The problem: The response should be a precise copy of every entry.

The data:
--------

Surrogate-model predictions for possibly hypothetical materials (not first-principles results):

Q: What does ML-r2SCAN+rVV10 with HSE06 band edges give for Im-3m Mo(100) on Fm-3m Li2S(110) (remark: this method failed a lab check)?
A: The n-type barrier height is 1.04 eV.

Task: estimate the ML-r2SCAN+rVV10 with HSE06 band edges result for the CuAl(11-2) (C2/m)/Bi2O3(10-1) (P2_1/c) contact (remark: this method failed a lab check).
Answer: n-type barrier height 0.86 eV

Q: What does ML-r2SCAN+rVV10 with HSE06 band edges give for Pnma TiSi(001) on Fm-3m LiH(100) (remark: this method failed a lab check)?
A: The n-type barrier height is 1.42 eV.

Task: estimate the ML-r2SCAN+rVV10 with HSE06 band edges result for the PdGa(111) (P2_13)/InBr(010) (Cmcm) contact (remark: this method failed a lab check).
Answer: n-type barrier height 0.78 eV

Task: estimate the ML-r2SCAN+rVV10 with HSE06 band edges result for the Ag(111) (Fm-3m)/Rb2HgO2(110) (I4/mmm) contact (remark: this method failed a lab check).
Answer: n-type barrier height 0.95 eV

Q: What does ML-r2SCAN+rVV10 with HSE06 band edges give for the CuAl2(110) (I4/mcm)/Sr2Si(001) (Pnma) contact (remark: this method failed a lab check)?
A: The n-type barrier height is 0.38 eV.

Task: estimate the ML-r2SCAN+rVV10 with HSE06 band edges result for the Hf(0001) (P6_3/mmc)/PbSe(100) (Fm-3m) contact (remark: this method failed a lab check).
Answer: n-type barrier height -0.01 eV

Q: What does ML-r2SCAN+rVV10 with HSE06 band edges give for the RuO2(100) (P4_2/mnm)/KLaTe2(0001) (R-3m) contact (remark: this method failed a lab check)?
A: The n-type barrier height is 2.14 eV.

Task: estimate the ML-r2SCAN+rVV10 with HSE06 band edges result for the PdCoO2(01-12) (R-3m)/MgS(100) (Fm-3m) contact (remark: this method failed a lab check).
Answer: n-type barrier height 2.19 eV

Task: estimate the ML-r2SCAN+rVV10 with HSE06 band edges result for the TiN(100) (Fm-3m)/Ge3N4(10-10) (P31c) contact (remark: this method failed a lab check).
Answer: n-type barrier height 1.62 eV

Task: estimate the ML-r2SCAN+rVV10 with HSE06 band edges result for Fm-3m Pt(111) on P-62m CaP(10-10) (remark: this method failed a lab check).
Answer: n-type barrier height 0.49 eV

Task: estimate the ML-r2SCAN+rVV10 with HSE06 band edges result for the Pd7Se4(010) (P2_12_12)/Ga2O3(100) (C2/m) contact (remark: this method failed a lab check).
Answer: n-type barrier height 0.76 eV

Task: estimate the ML-r2SCAN+rVV10 with HSE06 band edges result for P63/mmc Tb(0001) on P4/nmm LaSF(001), fit 2 (remark: this method failed a lab check; 4f levels left out).
Answer: n-type barrier height -0.39 eV

Q: What does ML-r2SCAN+rVV10 with HSE06 band edges give for the ThRh3(111) (Pm-3m)/SnTi2O6(100) (C2/c) contact (remark: this method failed a lab check)?
A: The n-type barrier height is 0.50 eV.

Q: What does ML-r2SCAN+rVV10 with HSE06 band edges give for the W2C(010) (Pbcn)/In2Si2O7(110) (C2/m) contact (remark: this method failed a lab check)?
A: The n-type barrier height is 0.51 eV.

Q: What does ML-r2SCAN+rVV10 with HSE06 band edges give for P63/mmc Ti2InN(0001) on Fm-3m NaI(100) (remark: this method failed a lab check)?
A: The n-type barrier height is 0.52 eV.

--------

Result of the exercise:
Surrogate-model predictions for possibly hypothetical materials (not first-principles results):

Q: What does ML-r2SCAN+rVV10 with HSE06 band edges give for Im-3m Mo(100) on Fm-3m Li2S(110) (remark: this method failed a lab check)?
A: The n-type barrier height is 1.04 eV.

Task: estimate the ML-r2SCAN+rVV10 with HSE06 band edges result for the CuAl(11-2) (C2/m)/Bi2O3(10-1) (P2_1/c) contact (remark: this method failed a lab check).
Answer: n-type barrier height 0.86 eV

Q: What does ML-r2SCAN+rVV10 with HSE06 band edges give for Pnma TiSi(001) on Fm-3m LiH(100) (remark: this method failed a lab check)?
A: The n-type barrier height is 1.42 eV.

Task: estimate the ML-r2SCAN+rVV10 with HSE06 band edges result for the PdGa(111) (P2_13)/InBr(010) (Cmcm) contact (remark: this method failed a lab check).
Answer: n-type barrier height 0.78 eV

Task: estimate the ML-r2SCAN+rVV10 with HSE06 band edges result for the Ag(111) (Fm-3m)/Rb2HgO2(110) (I4/mmm) contact (remark: this method failed a lab check).
Answer: n-type barrier height 0.95 eV

Q: What does ML-r2SCAN+rVV10 with HSE06 band edges give for the CuAl2(110) (I4/mcm)/Sr2Si(001) (Pnma) contact (remark: this method failed a lab check)?
A: The n-type barrier height is 0.38 eV.

Task: estimate the ML-r2SCAN+rVV10 with HSE06 band edges result for the Hf(0001) (P6_3/mmc)/PbSe(100) (Fm-3m) contact (remark: this method failed a lab check).
Answer: n-type barrier height -0.01 eV

Q: What does ML-r2SCAN+rVV10 with HSE06 band edges give for the RuO2(100) (P4_2/mnm)/KLaTe2(0001) (R-3m) contact (remark: this method failed a lab check)?
A: The n-type barrier height is 2.14 eV.

Task: estimate the ML-r2SCAN+rVV10 with HSE06 band edges result for the PdCoO2(01-12) (R-3m)/MgS(100) (Fm-3m) contact (remark: this method failed a lab check).
Answer: n-type barrier height 2.19 eV

Task: estimate the ML-r2SCAN+rVV10 with HSE06 band edges result for the TiN(100) (Fm-3m)/Ge3N4(10-10) (P31c) contact (remark: this method failed a lab check).
Answer: n-type barrier height 1.62 eV

Task: estimate the ML-r2SCAN+rVV10 with HSE06 band edges result for Fm-3m Pt(111) on P-62m CaP(10-10) (remark: this method failed a lab check).
Answer: n-type barrier height 0.49 eV

Task: estimate the ML-r2SCAN+rVV10 with HSE06 band edges result for the Pd7Se4(010) (P2_12_12)/Ga2O3(100) (C2/m) contact (remark: this method failed a lab check).
Answer: n-type barrier height 0.76 eV

Task: estimate the ML-r2SCAN+rVV10 with HSE06 band edges result for P63/mmc Tb(0001) on P4/nmm LaSF(001), fit 2 (remark: this method failed a lab check; 4f levels left out).
Answer: n-type barrier height -0.39 eV

Q: What does ML-r2SCAN+rVV10 with HSE06 band edges give for the ThRh3(111) (Pm-3m)/SnTi2O6(100) (C2/c) contact (remark: this method failed a lab check)?
A: The n-type barrier height is 0.50 eV.

Q: What does ML-r2SCAN+rVV10 with HSE06 band edges give for the W2C(010) (Pbcn)/In2Si2O7(110) (C2/m) contact (remark: this method failed a lab check)?
A: The n-type barrier height is 0.51 eV.

Q: What does ML-r2SCAN+rVV10 with HSE06 band edges give for P63/mmc Ti2InN(0001) on Fm-3m NaI(100) (remark: this method failed a lab check)?
A: The n-type barrier height is 0.52 eV.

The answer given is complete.